> Work instructions:
Scan the records for the string "moved"; copy each line where it occurs.

Entries taken from a collection
'''

Ta3 -0.00092 -0.00392 -0.00189

Br2 moved by 0.00007 -0.00001 0.01500
Se1 0.00028 0.00042 0.01261
Br1 0.00036 -0.00046 0.00036
Br2 0.01877 -0.00591 -0.03542
Br3 -0.00078 -0.00076 0.00051
Br4 -0.00040 0.00044 0.00014
Br5 0.00068 0.00066 0.00040
Br6 -0.00027 -0.00066 0.00354
Br7 -0.00115 0.00325 0.00749
Br8 0.00158 -0.00012 -0.00171
Br9 -0.00078 0.00062 0.00089
Br10 -0.00151 -0.00034 0.00254
Br11 -0.00009 0.00024 0.00005
Br12 -0.00321 -0.00023 -0.00255
Br13 0.00112 -0.00060 0.00137
Br14 -0.00055 0.00049 0.00066
Br15 -0.00384 0.00645 0.00746
Br16 0.00001 -0.00023 0.00092
Br17 -0.00006 0.00057 -0.00028
Br18 -0.00271 -0.00166 0.00492
Br19 -0.00015 0.00085 -0.00040
Br20 0.00016 -0.00036 -0.00037
Br21 -0.00073 0.00243 -0.00090
Br22 -0.00019 0.00076 -0.00033
Lu1 -0.00757 -0.00325 0.00754
Ta1 0.00014 -0.00060 -0.00151
Ta2 0.00032 -0.00068 -0.00163
Ta3 0.00058 -0.00133 -0.00629

Br2 moved by -0.00007 0.00001 -0.01500
Se1 0.00196 -0.00110 -0.01429
Br1 -0.00027 0.00034 -0.00147
Br2 -0.01756 0.00360 0.03472
Br3 -0.00037 -0.00053 -0.00025
Br4 -0.00049 -0.00010 -0.00246
Br5 0.00117 0.00089 -0.00043
Br6 0.00198 -0.00098 -0.00240
Br7 0.00204 -0.00567 -0.00473
Br8 -0.00110 0.00066 0.00302
Br9 -0.00017 -0.00054 0.00020
Br10 -0.00032 -0.00110 -0.00221
Br11 0.00023 0.00031 -0.00068
Br12 0.00416 0.00294 0.00218
Br13 -0.00005 0.00051 -0.00081
Br14 0.00108 0.00096 -0.00025
Br15 0.00047 -0.00211 -0.00370
Br16 -0.00111 0.00069 -0.00098
Br17 0.00054 -0.00050 -0.00087
Br18 0.00220 0.00250 -0.00336
Br19 0.00087 0.00130 -0.00172
Br20 -0.00001 -0.00084 -0.00293
Br21 -0.00039 -0.00160 0.00080
Br22 0.00067 -0.00040 -0.00090
Lu1 0.00680 0.00257 -0.00888
Ta1 -0.00005 -0.00050 0.00567
Ta2 -0.00061 -0.00107 0.00476
Ta3 -0.00170 -0.00025 0.00198

Br3 moved by 0.01500 0.00000 0.00000
Se1 0.00103 -0.00008 0.00016
Br1 -0.00028 -0.00014 -0.00092
Br2 0.00089 -0.00142 -0.00082
Br3 -0.12126 -0.06540 0.00937
Br4 -0.00090 0.00323 -0.00627
Br5 0.02070 0.00719 -0.00651
Br6 0.00076 -0.00095 -0.00027
Br7 0.00031 -0.00112 0.00126
Br8 0.00039 0.00021 0.00046
Br9 -0.00286 0.00889 0.00268
Br10 -0.00050 -0.00046 -0.00011
Br11 -0.00205 -0.00060 0.00102
Br12 0.00028 0.00132 -0.00049
Br13 0.02006 0.00111 0.01197
Br14 -0.00027 0.00032 0.00027
Br15 -0.00159 0.00197 0.00184
Br16 -0.00058 -0.00021 0.00027
Br17 -0.00023 -0.00010 -0.00079
Br18 -0.00023 0.00030 0.00030
Br19 -0.00025 0.00117 -0.00179
Br20 0.01406 -0.00345 -0.01311
Br21 -0.00063 0.00045 -0.00026
Br22 0.00089 -0.00068 -0.00110
Lu1 -0.00048 -0.00012 0.00029
Ta1 0.06888 0.04731 -0.00072
Ta2 0.00455 0.00076 0.00357
Ta3 -0.00069 0.00051 -0.00028

Br3 moved by -0.01500 0.00000 0.00000
Se1 0.00108 -0.00037 -0.00167
Br1 0.00037 0.00002 -0.00020
Br2 0.00055 -0.00124 -0.00041
Br3 0.12526 0.06857 -0.00977
Br4 0.00007 -0.00284 0.00391
Br5 -0.01902 -0.00570 0.00652
Br6 0.00097 -0.00069 0.00139
Br7 0.00054 -0.00113 0.00182
Br8 0.00011 0.00032 0.00082
Br9 0.00199 -0.00867 -0.00158
Br10 -0.00132 -0.00101 0.00035
Br11 0.00221 0.00115 -0.00169
Br12 0.00063 0.00133 0.00011
Br13 -0.01932 -0.00131 -0.01171
Br14 0.00082 0.00114 0.00014
Br15 -0.00180 0.00240 0.00201
Br16 -0.00050 0.00067 -0.00030
Br17 0.00072 0.00017 -0.00036
Br18 -0.00023 0.00062 0.00119
Br19 0.00098 0.00098 -0.00033
Br20 -0.01416 0.00231 0.01009
Br21 -0.00051 0.00040 0.00016
Br22 -0.00040 0.00103 -0.00013
Lu1 -0.00038 -0.00062 -0.00144
Ta1 -0.07337 -0.05294 0.00556
Ta2 -0.00486 -0.00251 -0.00043
Ta3 -0.00046 -0.00207 -0.00406

Br3 moved by 0.00674 0.01340 -0.00001
Se1 0.00102 -0.00007 0.00011
Br1 -0.00014 -0.00047 -0.00080
Br2 0.00089 -0.00142 -0.00081
Br3 -0.11234 -0.09948 0.00984
Br4 0.00292 0.00595 -0.01408
Br5 0.01892 0.01570 -0.00748
Br6 0.00073 -0.00092 -0.00038
Br7 0.00031 -0.00111 0.00128
Br8 0.00038 0.00021 0.00047
Br9 0.00403 0.02210 0.00551
Br10 -0.00054 -0.00052 -0.00004
Br11 -0.00204 -0.00084 0.00243
Br12 0.00030 0.00131 -0.00045
Br13 0.01275 -0.00313 0.00901
Br14 -0.00033 0.00021 0.00032
Br15 -0.00159 0.00196 0.00183
Br16 -0.00131 0.00062 -0.00118
Br17 -0.00005 -0.00023 -0.00068
Br18 -0.00023 0.00028 0.00036
Br19 0.00014 0.00036 -0.00136
Br20 0.00474 -0.00398 -0.00448
Br21 -0.00063 0.00044 -0.00025
Br22 0.00086 -0.00042 -0.00028
Lu1 -0.00049 -0.00011 0.00024
Ta1 0.07019 0.05857 -0.00062
Ta2 0.00221 0.00415 0.00216
Ta3 -0.00072 0.00083 -0.00067

Br3 moved by -0.00674 -0.01340 0.00001
Se1 0.00109 -0.00038 -0.00162
Br1 0.00023 0.00035 -0.00032
Br2 0.00056 -0.00125 -0.00042
Br3 0.11819 0.10267 -0.01043
Br4 -0.00382 -0.00569 0.01194
Br5 -0.01732 -0.01431 0.00753
Br6 0.00099 -0.00072 0.00149
Br7 0.00054 -0.00114 0.00180
Br8 0.00012 0.00032 0.00082
Br9 -0.00509 -0.02250 -0.00456
Br10 -0.00128 -0.00094 0.00027
Br11 0.00217 0.00138 -0.00306
Br12 0.00061 0.00134 0.00008
Br13 -0.01172 0.00313 -0.00850
Br14 0.00088 0.00126 0.00009
Br15 -0.00180 0.00241 0.00202
Br16 0.00019 -0.00012 0.00108
Br17 0.00053 0.00030 -0.00048
Br18 -0.00023 0.00063 0.00113
Br19 0.00058 0.00179 -0.00076
Br20 -0.00449 0.00280 0.00114
Br21 -0.00051 0.00040 0.00015
Br22 -0.00041 0.00083 -0.00092
Lu1 -0.00036 -0.00063 -0.00140
Ta1 -0.07680 -0.06357 0.00558
Ta2 -0.00249 -0.00587 0.00099
Ta3 -0.00037 -0.00248 -0.00364

Br3 moved by 0.00007 -0.00001 0.01500
Se1 0.00102 -0.00040 -0.00241
Br1 0.00031 -0.00015 -0.00026
Br2 0.00042 -0.00118 -0.00024
Br3 0.00830 0.00539 -0.03510
Br4 -0.00584 -0.00837 0.00986
Br5 0.00176 0.00125 0.00291
Br6 0.00096 -0.00069 0.00164
Br7 0.00067 -0.00132 0.00205
Br8 0.00002 0.00034 0.00094
Br9 0.00143 0.00348 -0.00112
Br10 -0.00113 -0.00085 0.00025
Br11 -0.00047 0.00133 0.00431
Br12 0.00077 0.00132 0.00037
Br13 0.00950 0.00273 0.00221
Br14 0.00035 0.00082 0.00019
Br15 -0.00186 0.00256 0.00211
Br16 0.00009 -0.00081 0.00153
Br17 0.00011 0.00039 -0.00062
Br18 -0.00021 0.00068 0.00141
Br19 -0.00040 0.00104 -0.00016
Br20 -0.00848 0.00086 0.00297
Br21 -0.00045 0.00038 0.00028
Br22 -0.00027 0.00193 0.00215
Lu1 -0.00038 -0.00073 -0.00208
Ta1 -0.00639 -0.00547 0.01052
Ta2 0.00005 -0.00269 0.00009
Ta3 0.00014 -0.00182 -0.00380

Br3 moved by -0.00007 0.00001 -0.01500
Se1 0.00108 -0.00005 0.00093
Br1 -0.00022 0.00003 -0.00087
Br2 0.00102 -0.00149 -0.00100
Br3 -0.00973 -0.00706 0.03521
Br4 0.00485 0.00850 -0.01196
Br5 0.00026 0.00039 -0.00303
Br6 0.00076 -0.00095 -0.00055
Br7 0.00017 -0.00093 0.00103
Br8 0.00048 0.00018 0.00034
Br9 -0.00237 -0.00334 0.00227
Br10 -0.00069 -0.00061 -0.00002
Br11 0.00059 -0.00071 -0.00471
Br12 0.00014 0.00133 -0.00075
Br13 -0.00854 -0.00285 -0.00162
Br14 0.00020 0.00063 0.00022
Br15 -0.00152 0.00180 0.00173
Br16 -0.00122 0.00134 -0.00165
Br17 0.00037 -0.00032 -0.00054
Br18 -0.00025 0.00023 0.00006
Br19 0.00112 0.00112 -0.00197
Br20 0.00854 -0.00204 -0.00627
Br21 -0.00069 0.00046 -0.00038
Br22 0.00076 -0.00164 -0.00351
Lu1 -0.00047 0.00000 0.00094
Ta1 0.00696 0.00477 -0.00650
Ta2 -0.00034 0.00092 0.00311
Ta3 -0.00127 0.00027 -0.00049

Br4 moved by 0.01500 0.00000 0.00000
Se1 0.00070 -0.00002 -0.00117
Br1 -0.00111 0.00103 0.00125
Br2 0.00071 -0.00133 -0.00057
Br3 -0.00108 0.00336 -0.00520
Br4 -0.06208 0.02201 -0.00847
Br5 0.01615 0.00351 0.00684
Br6 0.00086 -0.00080 0.00069
Br7 0.00069 -0.00135 0.00172
Br8 0.00022 0.00032 0.00074
Br9 -0.00173 -0.00002 -0.00140
Br10 -0.00091 -0.00074 0.00014
Br11 -0.00016 0.00808 0.00174
Br12 0.00052 0.00130 -0.00008
Br13 0.00356 -0.00228 0.00213
Br14 0.00020 0.00065 0.00026
Br15 -0.00159 0.00212 0.00198
Br16 -0.00044 0.00019 0.00004
Br17 0.00364 -0.00399 -0.00002
Br18 -0.00021 0.00050 0.00090
Br19 0.01427 -0.00082 -0.01004
Br20 0.00652 -0.01223 0.00098
Br21 -0.00053 0.00044 0.00002
Br22 0.00023 0.00026 -0.00054
Lu1 -0.00043 -0.00046 -0.00091
Ta1 0.01135 -0.00578 0.01890
Ta2 0.01118 -0.01318 -0.00743
Ta3 -0.00054 -0.00077 -0.00252

Br4 moved by -0.01500 0.00000 0.00000
Se1 0.00142 -0.00044 -0.00034
Br1 0.00119 -0.00115 -0.00237
Br2 0.00073 -0.00133 -0.00066
Br3 -0.00011 -0.00466 0.00547
Br4 0.06167 -0.02220 0.00641
Br5 -0.01457 -0.00207 -0.00718
Br6 0.00086 -0.00085 0.00042
Br7 0.00015 -0.00090 0.00137
Br8 0.00028 0.00021 0.00054
Br9 0.00076 0.00010 0.00250
Br10 -0.00091 -0.00073 0.00009
Br11 0.00026 -0.00754 -0.00237
Br12 0.00038 0.00135 -0.00030
Br13 -0.00250 0.00216 -0.00152
Br14 0.00035 0.00081 0.00015
Br15 -0.00180 0.00225 0.00187
Br16 -0.00066 0.00027 -0.00009
Br17 -0.00313 0.00395 -0.00118
Br18 -0.00024 0.00041 0.00058
Br19 -0.01383 0.00303 0.00824
Br20 -0.00642 0.01123 -0.00433
Br21 -0.00061 0.00041 -0.00012
Br22 0.00025 0.00009 -0.00069
Lu1 -0.00042 -0.00028 -0.00025
Ta1 -0.01115 0.00485 -0.01525
Ta2 -0.01136 0.01182 0.01081
Ta3 -0.00058 -0.00080 -0.00178

Br4 moved by 0.00674 0.01340 -0.00001
Se1 0.00087 0.00002 -0.00214
Br1 -0.00002 -0.00050 0.00202
Br2 0.00055 -0.00126 -0.00035
Br3 0.00195 0.00566 -0.00992
Br4 -0.00829 -0.06277 -0.01078
Br5 0.01070 -0.00001 0.00600
Br6 0.00091 -0.00074 0.00112
Br7 0.00068 -0.00161 0.00212
Br8 0.00007 0.00030 0.00087
Br9 -0.00039 0.00035 0.00604
Br10 -0.00102 -0.00079 0.00029
Br11 0.00740 0.02047 0.00450
Br12 0.00070 0.00129 0.00025
Br13 0.00178 0.00016 0.00157
Br14 0.00008 0.00061 0.00042
Br15 -0.00176 0.00232 0.00213
Br16 -0.00028 0.00002 0.00036
Br17 -0.00349 0.00735 -0.00092
Br18 -0.00021 0.00059 0.00130
Br19 0.00402 -0.00180 -0.00372
Br20 -0.00753 0.00564 -0.00579
Br21 -0.00049 0.00034 0.00022
Br22 0.00012 0.00042 -0.00040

'''

> Answer to the problem:
Br2 moved by 0.00007 -0.00001 0.01500
Br2 moved by -0.00007 0.00001 -0.01500
Br3 moved by 0.01500 0.00000 0.00000
Br3 moved by -0.01500 0.00000 0.00000
Br3 moved by 0.00674 0.01340 -0.00001
Br3 moved by -0.00674 -0.01340 0.00001
Br3 moved by 0.00007 -0.00001 0.01500
Br3 moved by -0.00007 0.00001 -0.01500
Br4 moved by 0.01500 0.00000 0.00000
Br4 moved by -0.01500 0.00000 0.00000
Br4 moved by 0.00674 0.01340 -0.00001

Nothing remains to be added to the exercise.